◆ ASSIGNED TASK ◆
From the entries that follow, copy exactly the lines beginning at the line holding "When RhMgBi₂O₆ [No." and continuing through the line holding "We ran r2SCAN on ZrHf₃Sc₆".
··· INFORMATION SHOWN ···
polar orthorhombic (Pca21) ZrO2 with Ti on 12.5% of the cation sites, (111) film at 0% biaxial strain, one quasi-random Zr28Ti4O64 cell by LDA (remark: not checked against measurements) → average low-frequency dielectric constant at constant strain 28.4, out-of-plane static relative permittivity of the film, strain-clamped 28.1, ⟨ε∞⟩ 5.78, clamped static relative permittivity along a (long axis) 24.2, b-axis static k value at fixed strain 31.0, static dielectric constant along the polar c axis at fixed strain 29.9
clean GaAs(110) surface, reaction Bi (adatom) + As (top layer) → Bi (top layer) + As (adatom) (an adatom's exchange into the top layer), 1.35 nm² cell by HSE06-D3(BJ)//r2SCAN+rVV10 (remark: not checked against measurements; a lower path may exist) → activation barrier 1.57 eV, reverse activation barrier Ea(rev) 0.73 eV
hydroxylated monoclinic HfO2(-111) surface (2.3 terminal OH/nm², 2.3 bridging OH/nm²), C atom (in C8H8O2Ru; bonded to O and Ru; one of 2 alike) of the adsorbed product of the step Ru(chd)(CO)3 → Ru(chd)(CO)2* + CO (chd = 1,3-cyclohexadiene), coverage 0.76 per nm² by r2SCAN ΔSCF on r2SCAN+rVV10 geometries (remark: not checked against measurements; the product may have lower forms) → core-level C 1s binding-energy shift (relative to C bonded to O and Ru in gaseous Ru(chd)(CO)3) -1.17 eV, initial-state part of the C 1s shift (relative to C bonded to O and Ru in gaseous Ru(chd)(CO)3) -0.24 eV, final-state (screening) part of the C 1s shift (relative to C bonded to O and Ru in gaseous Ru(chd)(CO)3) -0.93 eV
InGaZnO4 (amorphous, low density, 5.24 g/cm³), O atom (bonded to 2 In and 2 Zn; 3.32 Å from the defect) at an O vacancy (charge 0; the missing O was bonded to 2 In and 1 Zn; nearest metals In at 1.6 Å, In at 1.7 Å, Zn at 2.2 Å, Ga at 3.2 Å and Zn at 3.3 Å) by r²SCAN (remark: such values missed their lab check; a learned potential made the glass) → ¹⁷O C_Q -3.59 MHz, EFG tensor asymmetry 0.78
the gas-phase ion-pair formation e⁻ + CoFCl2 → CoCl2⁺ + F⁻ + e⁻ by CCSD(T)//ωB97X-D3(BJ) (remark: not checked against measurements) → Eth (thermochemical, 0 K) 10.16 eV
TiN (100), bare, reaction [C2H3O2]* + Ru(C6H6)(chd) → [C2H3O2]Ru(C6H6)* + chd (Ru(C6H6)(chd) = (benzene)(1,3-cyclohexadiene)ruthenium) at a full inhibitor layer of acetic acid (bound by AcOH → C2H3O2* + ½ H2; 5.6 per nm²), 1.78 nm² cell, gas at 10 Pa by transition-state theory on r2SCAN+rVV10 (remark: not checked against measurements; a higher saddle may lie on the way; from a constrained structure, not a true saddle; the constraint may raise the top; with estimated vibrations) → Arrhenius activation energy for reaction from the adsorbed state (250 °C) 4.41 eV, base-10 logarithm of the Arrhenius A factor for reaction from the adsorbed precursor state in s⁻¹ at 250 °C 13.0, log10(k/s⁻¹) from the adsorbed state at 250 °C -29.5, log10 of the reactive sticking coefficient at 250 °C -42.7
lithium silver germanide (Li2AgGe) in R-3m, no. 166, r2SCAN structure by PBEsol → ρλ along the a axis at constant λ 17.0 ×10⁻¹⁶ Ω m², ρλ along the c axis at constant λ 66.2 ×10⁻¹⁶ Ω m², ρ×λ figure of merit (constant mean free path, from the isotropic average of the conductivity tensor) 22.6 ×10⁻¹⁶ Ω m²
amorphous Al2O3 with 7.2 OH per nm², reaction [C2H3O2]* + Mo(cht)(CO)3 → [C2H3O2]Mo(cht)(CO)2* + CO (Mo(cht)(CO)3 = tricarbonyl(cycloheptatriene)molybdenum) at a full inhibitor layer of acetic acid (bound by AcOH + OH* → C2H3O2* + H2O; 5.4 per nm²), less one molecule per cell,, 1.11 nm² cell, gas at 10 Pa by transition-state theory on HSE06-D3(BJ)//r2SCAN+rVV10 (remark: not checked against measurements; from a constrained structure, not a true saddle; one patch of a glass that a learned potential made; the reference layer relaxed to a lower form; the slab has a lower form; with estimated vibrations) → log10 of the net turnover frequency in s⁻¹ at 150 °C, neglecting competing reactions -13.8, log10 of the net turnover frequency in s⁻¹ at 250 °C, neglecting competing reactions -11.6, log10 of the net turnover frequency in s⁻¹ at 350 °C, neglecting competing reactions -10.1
···
··· INFORMATION SHOWN ···
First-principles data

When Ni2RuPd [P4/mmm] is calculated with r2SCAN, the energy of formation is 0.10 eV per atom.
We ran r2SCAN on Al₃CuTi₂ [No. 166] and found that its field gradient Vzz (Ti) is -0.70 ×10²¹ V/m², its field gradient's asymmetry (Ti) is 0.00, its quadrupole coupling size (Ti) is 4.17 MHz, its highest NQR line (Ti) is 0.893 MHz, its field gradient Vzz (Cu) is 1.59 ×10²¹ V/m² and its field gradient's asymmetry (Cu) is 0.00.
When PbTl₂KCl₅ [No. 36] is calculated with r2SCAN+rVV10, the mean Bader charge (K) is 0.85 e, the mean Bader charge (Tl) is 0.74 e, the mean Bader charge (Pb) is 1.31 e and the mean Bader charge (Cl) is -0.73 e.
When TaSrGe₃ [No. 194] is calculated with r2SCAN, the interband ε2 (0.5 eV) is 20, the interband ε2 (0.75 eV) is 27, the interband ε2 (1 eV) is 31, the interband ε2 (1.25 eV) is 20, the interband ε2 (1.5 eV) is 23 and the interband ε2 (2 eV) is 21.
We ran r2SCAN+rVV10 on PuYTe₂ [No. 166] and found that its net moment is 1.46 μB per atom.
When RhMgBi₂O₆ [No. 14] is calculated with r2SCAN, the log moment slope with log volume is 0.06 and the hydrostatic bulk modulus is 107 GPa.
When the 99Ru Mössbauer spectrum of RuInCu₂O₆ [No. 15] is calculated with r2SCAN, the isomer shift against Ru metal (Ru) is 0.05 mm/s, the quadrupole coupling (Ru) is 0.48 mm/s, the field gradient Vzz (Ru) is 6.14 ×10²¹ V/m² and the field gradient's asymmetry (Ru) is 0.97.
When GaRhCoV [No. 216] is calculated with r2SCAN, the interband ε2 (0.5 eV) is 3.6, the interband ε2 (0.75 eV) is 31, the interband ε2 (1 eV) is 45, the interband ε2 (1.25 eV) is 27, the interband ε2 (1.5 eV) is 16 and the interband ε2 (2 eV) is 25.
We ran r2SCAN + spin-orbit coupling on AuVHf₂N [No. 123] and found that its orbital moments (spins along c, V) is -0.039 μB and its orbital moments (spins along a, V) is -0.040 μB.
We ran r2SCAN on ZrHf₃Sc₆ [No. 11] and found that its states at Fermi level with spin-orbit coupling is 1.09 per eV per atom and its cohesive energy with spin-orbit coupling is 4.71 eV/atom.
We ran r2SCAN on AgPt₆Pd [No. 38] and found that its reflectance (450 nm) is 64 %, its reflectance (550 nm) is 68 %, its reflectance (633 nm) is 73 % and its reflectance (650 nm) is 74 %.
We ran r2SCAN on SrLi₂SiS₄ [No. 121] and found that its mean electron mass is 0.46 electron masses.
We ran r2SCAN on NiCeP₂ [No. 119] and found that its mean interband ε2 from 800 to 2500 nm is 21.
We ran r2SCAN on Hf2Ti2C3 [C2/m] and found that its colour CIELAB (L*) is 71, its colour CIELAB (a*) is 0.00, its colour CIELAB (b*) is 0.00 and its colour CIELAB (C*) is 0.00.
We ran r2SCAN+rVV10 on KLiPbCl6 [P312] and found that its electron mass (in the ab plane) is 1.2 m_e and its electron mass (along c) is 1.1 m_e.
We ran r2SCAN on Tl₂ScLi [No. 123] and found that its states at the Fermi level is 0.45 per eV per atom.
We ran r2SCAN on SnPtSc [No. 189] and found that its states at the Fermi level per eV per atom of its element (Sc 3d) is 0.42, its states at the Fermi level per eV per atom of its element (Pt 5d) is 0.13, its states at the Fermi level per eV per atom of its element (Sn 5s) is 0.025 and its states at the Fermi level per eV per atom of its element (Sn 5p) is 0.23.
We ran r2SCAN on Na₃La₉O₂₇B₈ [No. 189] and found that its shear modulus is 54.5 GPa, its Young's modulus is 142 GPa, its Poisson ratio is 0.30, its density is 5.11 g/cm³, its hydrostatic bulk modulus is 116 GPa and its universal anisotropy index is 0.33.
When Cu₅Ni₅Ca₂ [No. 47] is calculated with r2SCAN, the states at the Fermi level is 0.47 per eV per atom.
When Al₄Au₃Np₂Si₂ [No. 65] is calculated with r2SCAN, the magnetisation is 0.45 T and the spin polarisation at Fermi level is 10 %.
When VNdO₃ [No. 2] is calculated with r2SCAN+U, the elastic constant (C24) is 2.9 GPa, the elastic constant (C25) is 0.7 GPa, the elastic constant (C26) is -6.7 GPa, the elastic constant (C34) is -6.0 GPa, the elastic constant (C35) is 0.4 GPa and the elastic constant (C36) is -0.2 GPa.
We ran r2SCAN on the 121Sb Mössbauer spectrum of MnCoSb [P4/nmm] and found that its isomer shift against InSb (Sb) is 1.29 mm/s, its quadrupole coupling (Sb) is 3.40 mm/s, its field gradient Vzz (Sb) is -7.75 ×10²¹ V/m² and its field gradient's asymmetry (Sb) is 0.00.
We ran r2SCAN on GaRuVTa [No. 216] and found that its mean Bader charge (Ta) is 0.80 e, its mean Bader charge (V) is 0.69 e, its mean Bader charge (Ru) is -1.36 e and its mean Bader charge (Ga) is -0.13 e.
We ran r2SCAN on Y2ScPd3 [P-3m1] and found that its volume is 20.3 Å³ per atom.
···
◆ TASK SOLUTION ◆
When RhMgBi₂O₆ [No. 14] is calculated with r2SCAN, the log moment slope with log volume is 0.06 and the hydrostatic bulk modulus is 107 GPa.
When the 99Ru Mössbauer spectrum of RuInCu₂O₆ [No. 15] is calculated with r2SCAN, the isomer shift against Ru metal (Ru) is 0.05 mm/s, the quadrupole coupling (Ru) is 0.48 mm/s, the field gradient Vzz (Ru) is 6.14 ×10²¹ V/m² and the field gradient's asymmetry (Ru) is 0.97.
When GaRhCoV [No. 216] is calculated with r2SCAN, the interband ε2 (0.5 eV) is 3.6, the interband ε2 (0.75 eV) is 31, the interband ε2 (1 eV) is 45, the interband ε2 (1.25 eV) is 27, the interband ε2 (1.5 eV) is 16 and the interband ε2 (2 eV) is 25.
We ran r2SCAN + spin-orbit coupling on AuVHf₂N [No. 123] and found that its orbital moments (spins along c, V) is -0.039 μB and its orbital moments (spins along a, V) is -0.040 μB.
We ran r2SCAN on ZrHf₃Sc₆ [No. 11] and found that its states at Fermi level with spin-orbit coupling is 1.09 per eV per atom and its cohesive energy with spin-orbit coupling is 4.71 eV/atom.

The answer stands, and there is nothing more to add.